Assignment
Lines to return, exactly: from the line with "formula, symmetry, theory, remark, result" to the line with "CrSiTeO8, P2_1/c, ML-r²SCAN+rVV10, -, shear" in the entries below, both included.

(Extracted data entries)
----

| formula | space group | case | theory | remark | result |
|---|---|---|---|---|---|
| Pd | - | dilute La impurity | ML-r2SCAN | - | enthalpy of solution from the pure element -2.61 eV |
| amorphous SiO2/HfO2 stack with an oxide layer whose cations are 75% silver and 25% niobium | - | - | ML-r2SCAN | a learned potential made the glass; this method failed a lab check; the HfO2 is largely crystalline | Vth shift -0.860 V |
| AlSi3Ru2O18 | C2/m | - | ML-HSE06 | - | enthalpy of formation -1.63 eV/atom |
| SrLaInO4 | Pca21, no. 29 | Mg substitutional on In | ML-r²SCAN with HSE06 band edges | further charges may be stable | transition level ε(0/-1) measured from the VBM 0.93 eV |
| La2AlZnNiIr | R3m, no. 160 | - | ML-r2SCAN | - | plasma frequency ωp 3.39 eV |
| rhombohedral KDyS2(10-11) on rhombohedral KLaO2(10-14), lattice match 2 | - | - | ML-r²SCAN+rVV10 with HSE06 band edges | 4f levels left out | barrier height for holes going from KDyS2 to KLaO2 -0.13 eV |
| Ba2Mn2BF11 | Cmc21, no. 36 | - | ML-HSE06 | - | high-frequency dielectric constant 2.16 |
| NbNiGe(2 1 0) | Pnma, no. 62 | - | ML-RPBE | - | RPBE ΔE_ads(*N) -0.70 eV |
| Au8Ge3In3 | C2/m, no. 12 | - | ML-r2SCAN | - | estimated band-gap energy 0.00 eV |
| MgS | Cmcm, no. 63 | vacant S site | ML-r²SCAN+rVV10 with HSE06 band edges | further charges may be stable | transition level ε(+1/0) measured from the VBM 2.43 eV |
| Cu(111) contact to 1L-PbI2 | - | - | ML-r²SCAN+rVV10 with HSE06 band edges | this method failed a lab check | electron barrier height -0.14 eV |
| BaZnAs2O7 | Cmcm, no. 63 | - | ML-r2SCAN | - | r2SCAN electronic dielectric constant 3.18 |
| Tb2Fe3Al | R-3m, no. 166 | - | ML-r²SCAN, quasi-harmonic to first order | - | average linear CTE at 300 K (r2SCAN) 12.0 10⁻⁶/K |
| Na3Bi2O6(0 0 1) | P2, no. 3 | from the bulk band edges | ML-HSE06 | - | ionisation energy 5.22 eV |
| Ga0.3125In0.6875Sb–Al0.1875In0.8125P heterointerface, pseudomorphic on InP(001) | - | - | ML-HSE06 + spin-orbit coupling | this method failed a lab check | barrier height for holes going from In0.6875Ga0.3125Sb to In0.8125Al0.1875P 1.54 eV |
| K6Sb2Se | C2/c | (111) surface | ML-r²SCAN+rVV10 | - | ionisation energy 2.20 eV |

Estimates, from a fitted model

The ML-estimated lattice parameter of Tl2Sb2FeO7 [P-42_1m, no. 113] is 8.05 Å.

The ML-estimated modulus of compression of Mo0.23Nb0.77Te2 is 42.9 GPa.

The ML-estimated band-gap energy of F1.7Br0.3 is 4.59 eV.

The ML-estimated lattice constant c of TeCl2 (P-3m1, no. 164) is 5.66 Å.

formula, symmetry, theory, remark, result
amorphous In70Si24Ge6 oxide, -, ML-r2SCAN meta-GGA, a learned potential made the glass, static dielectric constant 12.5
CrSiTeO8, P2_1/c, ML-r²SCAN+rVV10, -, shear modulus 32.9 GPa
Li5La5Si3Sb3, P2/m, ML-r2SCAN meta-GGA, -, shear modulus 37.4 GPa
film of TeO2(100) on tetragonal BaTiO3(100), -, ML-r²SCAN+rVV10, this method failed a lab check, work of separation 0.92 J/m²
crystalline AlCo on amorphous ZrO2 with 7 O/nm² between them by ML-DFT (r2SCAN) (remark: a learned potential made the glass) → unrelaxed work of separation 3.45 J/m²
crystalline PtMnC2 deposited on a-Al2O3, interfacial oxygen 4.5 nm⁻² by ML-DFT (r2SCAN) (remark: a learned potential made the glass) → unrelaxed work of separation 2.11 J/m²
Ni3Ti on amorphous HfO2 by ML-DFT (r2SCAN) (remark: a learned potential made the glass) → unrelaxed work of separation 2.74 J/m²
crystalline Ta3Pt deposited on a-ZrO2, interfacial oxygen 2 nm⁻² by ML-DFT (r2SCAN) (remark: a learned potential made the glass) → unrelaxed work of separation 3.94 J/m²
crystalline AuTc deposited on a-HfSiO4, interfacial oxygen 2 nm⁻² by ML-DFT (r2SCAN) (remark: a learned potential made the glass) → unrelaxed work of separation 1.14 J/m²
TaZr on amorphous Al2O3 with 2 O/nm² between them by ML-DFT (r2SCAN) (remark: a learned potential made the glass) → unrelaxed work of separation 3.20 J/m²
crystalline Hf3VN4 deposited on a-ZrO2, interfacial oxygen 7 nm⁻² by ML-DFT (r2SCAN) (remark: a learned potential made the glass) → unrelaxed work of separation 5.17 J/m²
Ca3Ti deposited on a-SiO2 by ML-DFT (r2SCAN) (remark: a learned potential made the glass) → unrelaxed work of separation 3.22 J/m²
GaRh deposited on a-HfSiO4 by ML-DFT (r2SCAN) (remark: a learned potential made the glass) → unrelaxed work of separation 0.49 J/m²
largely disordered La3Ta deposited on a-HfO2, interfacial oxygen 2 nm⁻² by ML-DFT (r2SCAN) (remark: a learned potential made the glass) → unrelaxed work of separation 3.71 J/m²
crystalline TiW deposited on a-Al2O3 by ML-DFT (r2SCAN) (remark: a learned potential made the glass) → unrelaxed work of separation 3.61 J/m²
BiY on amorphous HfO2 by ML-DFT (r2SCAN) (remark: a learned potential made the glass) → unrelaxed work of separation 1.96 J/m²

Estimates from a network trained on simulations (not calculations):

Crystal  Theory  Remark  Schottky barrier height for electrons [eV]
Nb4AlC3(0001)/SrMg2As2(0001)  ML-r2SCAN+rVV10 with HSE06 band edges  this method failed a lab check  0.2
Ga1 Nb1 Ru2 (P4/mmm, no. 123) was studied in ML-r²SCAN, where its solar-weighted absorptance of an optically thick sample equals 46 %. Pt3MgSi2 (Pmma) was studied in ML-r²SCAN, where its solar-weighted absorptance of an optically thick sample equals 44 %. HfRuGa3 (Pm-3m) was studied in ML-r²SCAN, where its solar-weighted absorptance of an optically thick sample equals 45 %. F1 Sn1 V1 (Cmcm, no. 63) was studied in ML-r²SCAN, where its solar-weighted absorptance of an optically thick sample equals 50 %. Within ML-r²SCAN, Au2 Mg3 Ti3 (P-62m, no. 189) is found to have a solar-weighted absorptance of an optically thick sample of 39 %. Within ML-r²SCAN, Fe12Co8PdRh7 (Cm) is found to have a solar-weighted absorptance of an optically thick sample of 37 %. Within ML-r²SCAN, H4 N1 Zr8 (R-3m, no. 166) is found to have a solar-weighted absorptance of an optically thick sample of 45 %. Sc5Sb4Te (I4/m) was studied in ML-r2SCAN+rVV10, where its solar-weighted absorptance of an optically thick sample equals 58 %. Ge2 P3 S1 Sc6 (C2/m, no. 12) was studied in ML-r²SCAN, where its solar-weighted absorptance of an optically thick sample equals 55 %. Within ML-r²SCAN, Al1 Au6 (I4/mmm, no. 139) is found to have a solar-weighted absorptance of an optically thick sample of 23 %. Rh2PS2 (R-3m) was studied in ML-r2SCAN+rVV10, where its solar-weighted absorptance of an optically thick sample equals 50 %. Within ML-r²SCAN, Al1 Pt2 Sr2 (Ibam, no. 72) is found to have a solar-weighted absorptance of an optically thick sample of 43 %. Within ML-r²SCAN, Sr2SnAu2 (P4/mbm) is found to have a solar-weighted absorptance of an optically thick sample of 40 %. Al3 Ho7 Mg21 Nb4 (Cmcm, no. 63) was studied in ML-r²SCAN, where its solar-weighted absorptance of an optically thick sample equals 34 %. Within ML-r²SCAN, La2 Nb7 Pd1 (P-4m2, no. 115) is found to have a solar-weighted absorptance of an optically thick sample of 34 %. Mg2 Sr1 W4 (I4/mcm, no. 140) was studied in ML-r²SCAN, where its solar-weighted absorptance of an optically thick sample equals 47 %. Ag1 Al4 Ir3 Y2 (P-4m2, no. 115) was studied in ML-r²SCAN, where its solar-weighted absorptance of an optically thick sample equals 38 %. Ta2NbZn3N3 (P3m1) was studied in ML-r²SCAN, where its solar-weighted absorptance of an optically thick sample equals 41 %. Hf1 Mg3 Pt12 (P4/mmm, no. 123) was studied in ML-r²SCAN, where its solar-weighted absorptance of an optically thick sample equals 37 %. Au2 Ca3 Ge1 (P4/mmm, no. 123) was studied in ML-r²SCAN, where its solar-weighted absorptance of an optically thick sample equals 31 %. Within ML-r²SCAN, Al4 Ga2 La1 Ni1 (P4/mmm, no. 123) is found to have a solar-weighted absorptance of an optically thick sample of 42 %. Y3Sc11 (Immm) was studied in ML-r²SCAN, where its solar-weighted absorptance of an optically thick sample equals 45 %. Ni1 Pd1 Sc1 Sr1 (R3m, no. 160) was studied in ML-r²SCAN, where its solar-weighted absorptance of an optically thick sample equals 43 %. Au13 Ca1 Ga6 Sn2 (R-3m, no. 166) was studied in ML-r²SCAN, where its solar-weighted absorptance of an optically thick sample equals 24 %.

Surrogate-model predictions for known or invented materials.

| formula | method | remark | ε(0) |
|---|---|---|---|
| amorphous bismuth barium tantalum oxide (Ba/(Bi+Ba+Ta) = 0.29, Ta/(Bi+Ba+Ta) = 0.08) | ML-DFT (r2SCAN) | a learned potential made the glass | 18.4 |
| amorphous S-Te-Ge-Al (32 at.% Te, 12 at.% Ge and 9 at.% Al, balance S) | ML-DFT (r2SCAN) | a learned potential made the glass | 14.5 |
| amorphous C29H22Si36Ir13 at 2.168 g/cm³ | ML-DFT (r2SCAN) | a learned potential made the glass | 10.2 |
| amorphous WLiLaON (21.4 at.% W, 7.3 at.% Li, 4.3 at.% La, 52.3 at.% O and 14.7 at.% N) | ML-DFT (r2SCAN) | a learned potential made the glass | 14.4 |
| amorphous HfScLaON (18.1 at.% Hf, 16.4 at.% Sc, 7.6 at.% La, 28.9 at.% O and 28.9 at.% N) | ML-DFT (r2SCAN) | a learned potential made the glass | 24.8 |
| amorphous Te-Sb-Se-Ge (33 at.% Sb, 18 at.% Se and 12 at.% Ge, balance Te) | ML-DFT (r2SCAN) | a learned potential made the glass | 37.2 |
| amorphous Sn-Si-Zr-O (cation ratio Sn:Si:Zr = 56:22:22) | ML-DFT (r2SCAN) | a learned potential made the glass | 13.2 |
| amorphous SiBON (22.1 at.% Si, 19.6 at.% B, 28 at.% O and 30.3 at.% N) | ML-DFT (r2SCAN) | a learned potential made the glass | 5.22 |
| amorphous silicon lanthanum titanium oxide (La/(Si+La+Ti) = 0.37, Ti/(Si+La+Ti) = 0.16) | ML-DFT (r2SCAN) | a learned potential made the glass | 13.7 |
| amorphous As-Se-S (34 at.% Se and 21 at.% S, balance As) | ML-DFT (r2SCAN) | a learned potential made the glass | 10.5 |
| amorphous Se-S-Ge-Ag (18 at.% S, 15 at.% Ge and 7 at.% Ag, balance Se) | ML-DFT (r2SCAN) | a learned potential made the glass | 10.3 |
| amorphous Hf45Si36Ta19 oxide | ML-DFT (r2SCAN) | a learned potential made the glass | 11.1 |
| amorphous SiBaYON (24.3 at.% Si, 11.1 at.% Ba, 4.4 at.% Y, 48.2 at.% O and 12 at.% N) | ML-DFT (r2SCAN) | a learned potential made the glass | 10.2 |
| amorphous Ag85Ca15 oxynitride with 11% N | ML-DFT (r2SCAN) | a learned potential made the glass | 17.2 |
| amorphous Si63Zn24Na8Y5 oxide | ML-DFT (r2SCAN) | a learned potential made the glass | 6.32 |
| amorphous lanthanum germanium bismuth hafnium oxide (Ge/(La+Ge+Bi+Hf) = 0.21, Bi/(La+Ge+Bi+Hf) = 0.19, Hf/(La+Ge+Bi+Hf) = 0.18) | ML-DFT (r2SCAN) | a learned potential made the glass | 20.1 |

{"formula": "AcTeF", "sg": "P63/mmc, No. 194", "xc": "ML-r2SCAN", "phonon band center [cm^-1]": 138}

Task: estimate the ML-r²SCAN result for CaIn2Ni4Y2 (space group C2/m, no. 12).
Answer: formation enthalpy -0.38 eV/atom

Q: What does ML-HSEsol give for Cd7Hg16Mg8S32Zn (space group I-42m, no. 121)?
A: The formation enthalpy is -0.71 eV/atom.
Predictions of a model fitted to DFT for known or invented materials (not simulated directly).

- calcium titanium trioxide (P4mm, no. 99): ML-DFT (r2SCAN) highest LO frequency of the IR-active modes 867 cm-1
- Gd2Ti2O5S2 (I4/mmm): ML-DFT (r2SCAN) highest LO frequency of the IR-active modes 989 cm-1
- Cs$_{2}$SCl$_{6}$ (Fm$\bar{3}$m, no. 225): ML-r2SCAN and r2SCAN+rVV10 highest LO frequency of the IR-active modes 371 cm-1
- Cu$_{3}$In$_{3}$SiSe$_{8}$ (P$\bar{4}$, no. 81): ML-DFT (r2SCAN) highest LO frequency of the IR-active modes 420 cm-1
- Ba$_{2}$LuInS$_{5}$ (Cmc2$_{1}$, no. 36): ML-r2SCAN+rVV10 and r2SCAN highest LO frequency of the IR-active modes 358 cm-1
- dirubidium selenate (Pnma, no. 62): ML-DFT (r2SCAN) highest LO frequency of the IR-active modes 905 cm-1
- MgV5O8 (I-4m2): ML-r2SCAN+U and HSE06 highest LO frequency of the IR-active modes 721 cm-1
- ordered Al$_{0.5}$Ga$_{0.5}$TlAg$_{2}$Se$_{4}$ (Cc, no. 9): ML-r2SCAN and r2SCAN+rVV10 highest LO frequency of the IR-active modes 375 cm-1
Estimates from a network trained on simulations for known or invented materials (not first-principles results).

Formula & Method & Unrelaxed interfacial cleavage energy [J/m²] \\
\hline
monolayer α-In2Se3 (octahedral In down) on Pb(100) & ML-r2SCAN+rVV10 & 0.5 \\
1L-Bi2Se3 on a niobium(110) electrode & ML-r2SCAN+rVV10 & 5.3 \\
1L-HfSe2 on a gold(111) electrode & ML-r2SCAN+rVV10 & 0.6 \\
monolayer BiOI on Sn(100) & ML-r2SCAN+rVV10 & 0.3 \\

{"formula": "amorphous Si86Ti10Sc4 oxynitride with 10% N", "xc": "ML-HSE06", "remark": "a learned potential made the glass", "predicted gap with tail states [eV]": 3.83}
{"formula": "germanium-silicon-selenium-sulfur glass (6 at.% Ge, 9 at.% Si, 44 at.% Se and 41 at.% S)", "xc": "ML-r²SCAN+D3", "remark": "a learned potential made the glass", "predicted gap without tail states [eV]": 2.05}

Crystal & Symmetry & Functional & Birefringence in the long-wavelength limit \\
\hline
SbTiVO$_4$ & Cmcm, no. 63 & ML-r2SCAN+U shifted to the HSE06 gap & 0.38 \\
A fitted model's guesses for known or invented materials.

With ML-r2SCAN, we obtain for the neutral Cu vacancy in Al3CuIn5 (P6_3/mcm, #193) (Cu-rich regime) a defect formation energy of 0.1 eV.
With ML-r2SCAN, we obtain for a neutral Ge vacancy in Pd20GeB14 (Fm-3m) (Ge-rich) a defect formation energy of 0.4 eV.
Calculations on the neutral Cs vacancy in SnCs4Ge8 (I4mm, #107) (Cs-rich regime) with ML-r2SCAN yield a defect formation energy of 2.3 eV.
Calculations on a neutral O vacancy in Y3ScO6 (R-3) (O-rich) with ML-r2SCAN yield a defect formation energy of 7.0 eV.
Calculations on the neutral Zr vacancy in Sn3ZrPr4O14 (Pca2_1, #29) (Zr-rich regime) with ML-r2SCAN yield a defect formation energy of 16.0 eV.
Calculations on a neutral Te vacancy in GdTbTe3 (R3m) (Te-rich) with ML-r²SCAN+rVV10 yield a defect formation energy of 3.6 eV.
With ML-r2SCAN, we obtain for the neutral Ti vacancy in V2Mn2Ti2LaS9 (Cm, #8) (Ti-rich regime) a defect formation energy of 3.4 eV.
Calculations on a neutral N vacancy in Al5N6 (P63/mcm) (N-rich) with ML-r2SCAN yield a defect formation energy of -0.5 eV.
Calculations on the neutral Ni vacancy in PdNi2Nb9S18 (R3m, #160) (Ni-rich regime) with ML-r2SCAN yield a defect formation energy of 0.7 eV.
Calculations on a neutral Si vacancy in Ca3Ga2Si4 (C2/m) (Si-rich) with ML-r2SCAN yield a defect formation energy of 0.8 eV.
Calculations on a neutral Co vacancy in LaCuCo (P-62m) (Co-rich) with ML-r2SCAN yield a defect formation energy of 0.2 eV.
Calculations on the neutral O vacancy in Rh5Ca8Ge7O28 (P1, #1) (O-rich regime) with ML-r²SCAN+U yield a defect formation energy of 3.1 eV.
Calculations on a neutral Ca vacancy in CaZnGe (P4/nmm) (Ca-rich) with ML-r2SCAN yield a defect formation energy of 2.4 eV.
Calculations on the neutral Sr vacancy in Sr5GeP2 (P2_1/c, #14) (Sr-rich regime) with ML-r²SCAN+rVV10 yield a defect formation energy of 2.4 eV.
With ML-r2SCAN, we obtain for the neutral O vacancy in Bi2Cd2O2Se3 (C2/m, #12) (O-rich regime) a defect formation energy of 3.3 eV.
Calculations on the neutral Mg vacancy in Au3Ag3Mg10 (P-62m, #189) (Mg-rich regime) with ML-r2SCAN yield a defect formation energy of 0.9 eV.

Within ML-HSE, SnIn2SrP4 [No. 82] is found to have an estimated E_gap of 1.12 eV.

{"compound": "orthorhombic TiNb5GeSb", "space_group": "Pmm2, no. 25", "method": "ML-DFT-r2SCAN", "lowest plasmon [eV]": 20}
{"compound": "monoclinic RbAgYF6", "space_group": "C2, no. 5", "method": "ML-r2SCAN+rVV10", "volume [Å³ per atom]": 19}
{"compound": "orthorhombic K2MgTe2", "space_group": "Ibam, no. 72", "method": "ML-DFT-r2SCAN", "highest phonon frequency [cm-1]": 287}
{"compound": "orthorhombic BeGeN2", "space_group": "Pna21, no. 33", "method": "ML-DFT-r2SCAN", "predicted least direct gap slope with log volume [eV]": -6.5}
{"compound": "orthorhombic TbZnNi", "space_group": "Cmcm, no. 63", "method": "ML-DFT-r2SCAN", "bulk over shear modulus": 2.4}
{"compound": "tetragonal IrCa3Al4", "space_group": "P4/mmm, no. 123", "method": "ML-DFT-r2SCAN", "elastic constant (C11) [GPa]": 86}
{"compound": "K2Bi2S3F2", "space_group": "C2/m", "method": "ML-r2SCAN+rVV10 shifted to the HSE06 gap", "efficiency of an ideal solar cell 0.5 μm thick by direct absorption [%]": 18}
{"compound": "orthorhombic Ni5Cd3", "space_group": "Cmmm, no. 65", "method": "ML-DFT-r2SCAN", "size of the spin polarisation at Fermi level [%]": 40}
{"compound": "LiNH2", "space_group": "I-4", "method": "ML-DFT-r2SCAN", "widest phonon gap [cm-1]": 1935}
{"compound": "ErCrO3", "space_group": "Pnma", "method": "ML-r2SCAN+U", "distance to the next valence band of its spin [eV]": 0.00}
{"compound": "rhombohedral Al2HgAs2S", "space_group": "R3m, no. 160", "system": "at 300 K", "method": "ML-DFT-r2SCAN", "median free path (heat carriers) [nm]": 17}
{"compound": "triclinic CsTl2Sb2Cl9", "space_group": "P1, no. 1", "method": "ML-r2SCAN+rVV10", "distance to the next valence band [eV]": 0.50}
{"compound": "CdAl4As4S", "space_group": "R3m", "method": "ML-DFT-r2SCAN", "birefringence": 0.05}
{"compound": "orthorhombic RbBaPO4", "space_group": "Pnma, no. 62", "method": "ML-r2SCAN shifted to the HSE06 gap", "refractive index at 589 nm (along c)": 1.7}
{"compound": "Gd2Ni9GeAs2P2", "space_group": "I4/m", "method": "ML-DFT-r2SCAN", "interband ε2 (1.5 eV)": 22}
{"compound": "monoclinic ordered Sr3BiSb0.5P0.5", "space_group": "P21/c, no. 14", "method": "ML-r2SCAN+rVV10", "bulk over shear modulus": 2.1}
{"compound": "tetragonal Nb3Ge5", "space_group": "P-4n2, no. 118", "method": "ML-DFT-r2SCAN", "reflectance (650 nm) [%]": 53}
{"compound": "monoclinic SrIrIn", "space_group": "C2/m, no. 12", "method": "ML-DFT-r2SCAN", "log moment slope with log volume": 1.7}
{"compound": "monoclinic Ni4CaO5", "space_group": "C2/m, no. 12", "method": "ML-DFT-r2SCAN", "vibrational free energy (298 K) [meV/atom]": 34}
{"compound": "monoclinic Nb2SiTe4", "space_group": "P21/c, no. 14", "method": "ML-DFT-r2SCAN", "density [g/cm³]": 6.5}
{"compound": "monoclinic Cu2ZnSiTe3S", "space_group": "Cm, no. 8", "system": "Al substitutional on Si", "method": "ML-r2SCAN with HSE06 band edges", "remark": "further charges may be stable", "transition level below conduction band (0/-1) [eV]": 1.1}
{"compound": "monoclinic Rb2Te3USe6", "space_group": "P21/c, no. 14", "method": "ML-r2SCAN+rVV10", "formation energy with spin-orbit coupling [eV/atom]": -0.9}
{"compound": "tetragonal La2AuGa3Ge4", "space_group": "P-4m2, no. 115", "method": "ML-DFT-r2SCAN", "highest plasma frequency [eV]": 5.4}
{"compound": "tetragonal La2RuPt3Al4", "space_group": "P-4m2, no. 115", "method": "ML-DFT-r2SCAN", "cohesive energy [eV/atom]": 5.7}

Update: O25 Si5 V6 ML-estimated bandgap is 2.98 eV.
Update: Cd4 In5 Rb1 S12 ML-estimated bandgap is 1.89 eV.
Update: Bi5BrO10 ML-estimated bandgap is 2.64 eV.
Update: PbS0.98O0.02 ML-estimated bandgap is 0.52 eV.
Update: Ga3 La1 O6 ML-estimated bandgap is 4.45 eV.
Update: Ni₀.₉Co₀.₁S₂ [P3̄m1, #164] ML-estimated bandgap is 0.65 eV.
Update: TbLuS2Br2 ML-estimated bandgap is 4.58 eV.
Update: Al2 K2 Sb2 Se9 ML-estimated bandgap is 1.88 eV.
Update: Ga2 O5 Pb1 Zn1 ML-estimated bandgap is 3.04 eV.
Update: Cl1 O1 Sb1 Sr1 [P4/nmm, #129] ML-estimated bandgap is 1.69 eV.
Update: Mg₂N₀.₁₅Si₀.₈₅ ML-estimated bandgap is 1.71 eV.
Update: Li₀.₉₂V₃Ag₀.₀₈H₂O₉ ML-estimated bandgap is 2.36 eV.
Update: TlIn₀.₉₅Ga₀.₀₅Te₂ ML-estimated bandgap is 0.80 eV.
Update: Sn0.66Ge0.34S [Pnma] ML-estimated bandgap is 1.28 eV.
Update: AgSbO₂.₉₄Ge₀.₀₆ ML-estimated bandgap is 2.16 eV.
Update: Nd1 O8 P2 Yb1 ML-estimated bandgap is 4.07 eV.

----

Output for this task
formula, symmetry, theory, remark, result
amorphous In70Si24Ge6 oxide, -, ML-r2SCAN meta-GGA, a learned potential made the glass, static dielectric constant 12.5
CrSiTeO8, P2_1/c, ML-r²SCAN+rVV10, -, shear modulus 32.9 GPa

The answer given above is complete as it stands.